* **WHAT IS REQUIRED**
For every line in the entries that contains "Fermi", show the whole line.

* **INFORMATION**
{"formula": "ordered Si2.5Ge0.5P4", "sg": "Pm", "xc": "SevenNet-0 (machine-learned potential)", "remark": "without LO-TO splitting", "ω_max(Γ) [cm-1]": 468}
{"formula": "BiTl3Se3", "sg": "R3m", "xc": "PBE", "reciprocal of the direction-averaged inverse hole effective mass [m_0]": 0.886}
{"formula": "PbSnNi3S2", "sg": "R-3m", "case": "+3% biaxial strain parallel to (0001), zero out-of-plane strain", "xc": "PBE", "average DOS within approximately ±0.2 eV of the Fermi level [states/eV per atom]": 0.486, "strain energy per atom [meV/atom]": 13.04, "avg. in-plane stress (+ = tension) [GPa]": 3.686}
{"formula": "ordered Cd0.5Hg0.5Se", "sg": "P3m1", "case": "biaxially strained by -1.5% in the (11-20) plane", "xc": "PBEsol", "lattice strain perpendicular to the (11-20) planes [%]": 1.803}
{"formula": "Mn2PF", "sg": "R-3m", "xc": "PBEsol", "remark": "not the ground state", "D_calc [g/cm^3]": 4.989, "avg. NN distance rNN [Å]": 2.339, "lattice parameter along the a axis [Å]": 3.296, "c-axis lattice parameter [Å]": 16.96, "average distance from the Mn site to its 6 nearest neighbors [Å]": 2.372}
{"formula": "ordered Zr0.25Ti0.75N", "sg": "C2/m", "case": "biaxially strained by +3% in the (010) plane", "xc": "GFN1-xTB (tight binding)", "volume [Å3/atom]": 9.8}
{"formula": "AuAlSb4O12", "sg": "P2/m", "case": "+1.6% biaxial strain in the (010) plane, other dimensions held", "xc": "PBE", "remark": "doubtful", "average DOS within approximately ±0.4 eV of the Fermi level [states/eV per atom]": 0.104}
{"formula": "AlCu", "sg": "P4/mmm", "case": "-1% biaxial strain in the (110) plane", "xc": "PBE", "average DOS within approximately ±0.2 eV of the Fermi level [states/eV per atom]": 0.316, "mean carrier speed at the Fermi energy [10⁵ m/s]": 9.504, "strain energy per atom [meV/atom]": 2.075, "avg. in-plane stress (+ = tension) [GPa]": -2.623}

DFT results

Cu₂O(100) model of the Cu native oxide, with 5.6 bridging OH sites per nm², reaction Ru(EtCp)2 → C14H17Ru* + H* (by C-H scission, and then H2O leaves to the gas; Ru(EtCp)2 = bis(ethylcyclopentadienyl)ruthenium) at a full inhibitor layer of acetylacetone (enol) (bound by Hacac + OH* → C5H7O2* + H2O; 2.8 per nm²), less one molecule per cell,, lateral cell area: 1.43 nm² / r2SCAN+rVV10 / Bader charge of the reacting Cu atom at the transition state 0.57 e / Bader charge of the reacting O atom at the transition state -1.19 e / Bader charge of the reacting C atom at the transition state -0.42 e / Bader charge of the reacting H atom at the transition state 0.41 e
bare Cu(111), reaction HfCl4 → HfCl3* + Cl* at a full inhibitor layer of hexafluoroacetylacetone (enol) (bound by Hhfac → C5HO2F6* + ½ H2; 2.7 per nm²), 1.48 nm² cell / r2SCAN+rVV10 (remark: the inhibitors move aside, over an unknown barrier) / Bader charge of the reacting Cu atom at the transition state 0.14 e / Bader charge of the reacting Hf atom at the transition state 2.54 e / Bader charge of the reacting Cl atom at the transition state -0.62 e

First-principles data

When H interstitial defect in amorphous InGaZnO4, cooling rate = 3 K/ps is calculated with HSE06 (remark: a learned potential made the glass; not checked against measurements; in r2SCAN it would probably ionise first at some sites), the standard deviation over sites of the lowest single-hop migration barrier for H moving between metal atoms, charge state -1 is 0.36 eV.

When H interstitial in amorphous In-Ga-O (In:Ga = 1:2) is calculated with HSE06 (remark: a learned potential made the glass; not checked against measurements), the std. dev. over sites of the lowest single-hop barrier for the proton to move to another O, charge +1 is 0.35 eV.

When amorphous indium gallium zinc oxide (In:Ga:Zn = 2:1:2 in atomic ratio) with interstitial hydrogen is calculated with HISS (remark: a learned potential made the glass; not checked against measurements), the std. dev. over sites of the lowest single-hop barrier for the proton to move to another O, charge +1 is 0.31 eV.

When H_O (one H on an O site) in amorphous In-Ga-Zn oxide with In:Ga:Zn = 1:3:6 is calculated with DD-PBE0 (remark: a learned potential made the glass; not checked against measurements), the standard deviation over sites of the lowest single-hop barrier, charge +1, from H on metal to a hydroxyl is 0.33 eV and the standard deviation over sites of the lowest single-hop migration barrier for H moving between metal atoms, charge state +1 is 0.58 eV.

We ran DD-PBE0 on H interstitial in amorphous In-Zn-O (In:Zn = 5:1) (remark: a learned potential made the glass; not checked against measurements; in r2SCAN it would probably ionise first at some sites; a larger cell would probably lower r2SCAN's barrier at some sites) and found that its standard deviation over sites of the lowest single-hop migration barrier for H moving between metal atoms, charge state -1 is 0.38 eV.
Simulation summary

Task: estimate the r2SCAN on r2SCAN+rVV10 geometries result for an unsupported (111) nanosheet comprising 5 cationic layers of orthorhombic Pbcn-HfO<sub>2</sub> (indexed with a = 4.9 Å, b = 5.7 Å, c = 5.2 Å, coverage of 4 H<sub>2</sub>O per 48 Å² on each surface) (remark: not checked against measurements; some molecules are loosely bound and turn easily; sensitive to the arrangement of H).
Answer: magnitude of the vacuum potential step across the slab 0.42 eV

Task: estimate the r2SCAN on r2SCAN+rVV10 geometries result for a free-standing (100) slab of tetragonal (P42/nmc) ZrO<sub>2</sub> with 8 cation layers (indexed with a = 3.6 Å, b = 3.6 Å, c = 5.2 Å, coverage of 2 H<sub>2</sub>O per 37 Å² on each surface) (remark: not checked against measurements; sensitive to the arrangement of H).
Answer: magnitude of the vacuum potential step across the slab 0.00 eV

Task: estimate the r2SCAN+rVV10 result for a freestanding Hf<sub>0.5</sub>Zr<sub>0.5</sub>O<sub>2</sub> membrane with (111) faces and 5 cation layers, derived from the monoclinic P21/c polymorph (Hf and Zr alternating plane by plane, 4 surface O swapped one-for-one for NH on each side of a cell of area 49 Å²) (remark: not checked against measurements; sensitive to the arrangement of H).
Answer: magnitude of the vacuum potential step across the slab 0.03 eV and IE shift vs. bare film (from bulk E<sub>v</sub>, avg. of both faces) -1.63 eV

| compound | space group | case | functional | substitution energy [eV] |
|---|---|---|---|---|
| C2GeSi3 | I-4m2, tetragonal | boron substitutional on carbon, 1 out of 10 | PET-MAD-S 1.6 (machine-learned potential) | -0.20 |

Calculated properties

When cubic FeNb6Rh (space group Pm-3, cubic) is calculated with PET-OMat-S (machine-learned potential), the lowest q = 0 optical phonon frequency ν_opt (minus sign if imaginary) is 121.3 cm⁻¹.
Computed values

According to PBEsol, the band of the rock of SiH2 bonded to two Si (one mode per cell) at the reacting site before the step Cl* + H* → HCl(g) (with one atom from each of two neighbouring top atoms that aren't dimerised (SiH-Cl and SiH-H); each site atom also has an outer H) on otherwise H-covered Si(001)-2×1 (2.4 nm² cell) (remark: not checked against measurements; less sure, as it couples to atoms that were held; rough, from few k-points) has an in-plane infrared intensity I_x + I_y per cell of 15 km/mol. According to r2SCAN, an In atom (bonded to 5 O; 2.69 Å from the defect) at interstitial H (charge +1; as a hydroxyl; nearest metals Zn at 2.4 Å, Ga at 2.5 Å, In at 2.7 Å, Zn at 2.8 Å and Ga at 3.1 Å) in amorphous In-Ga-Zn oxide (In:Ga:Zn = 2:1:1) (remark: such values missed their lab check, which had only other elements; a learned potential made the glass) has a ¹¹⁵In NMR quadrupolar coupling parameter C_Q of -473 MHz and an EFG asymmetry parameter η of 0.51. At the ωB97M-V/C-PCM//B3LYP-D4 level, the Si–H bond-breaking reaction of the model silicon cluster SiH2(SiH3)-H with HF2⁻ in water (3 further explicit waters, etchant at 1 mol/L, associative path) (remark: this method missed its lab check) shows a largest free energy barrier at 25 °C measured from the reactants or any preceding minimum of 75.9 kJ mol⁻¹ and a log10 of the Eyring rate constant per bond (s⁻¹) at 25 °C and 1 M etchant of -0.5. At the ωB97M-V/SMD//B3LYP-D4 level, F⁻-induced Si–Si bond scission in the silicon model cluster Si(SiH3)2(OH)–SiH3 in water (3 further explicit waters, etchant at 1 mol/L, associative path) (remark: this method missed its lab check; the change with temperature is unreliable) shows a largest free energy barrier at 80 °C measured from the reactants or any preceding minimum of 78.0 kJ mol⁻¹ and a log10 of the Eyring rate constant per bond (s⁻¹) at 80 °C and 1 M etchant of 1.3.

* **RESPONSE BELOW**
{"formula": "PbSnNi3S2", "sg": "R-3m", "case": "+3% biaxial strain parallel to (0001), zero out-of-plane strain", "xc": "PBE", "average DOS within approximately ±0.2 eV of the Fermi level [states/eV per atom]": 0.486, "strain energy per atom [meV/atom]": 13.04, "avg. in-plane stress (+ = tension) [GPa]": 3.686}
{"formula": "AuAlSb4O12", "sg": "P2/m", "case": "+1.6% biaxial strain in the (010) plane, other dimensions held", "xc": "PBE", "remark": "doubtful", "average DOS within approximately ±0.4 eV of the Fermi level [states/eV per atom]": 0.104}
{"formula": "AlCu", "sg": "P4/mmm", "case": "-1% biaxial strain in the (110) plane", "xc": "PBE", "average DOS within approximately ±0.2 eV of the Fermi level [states/eV per atom]": 0.316, "mean carrier speed at the Fermi energy [10⁵ m/s]": 9.504, "strain energy per atom [meV/atom]": 2.075, "avg. in-plane stress (+ = tension) [GPa]": -2.623}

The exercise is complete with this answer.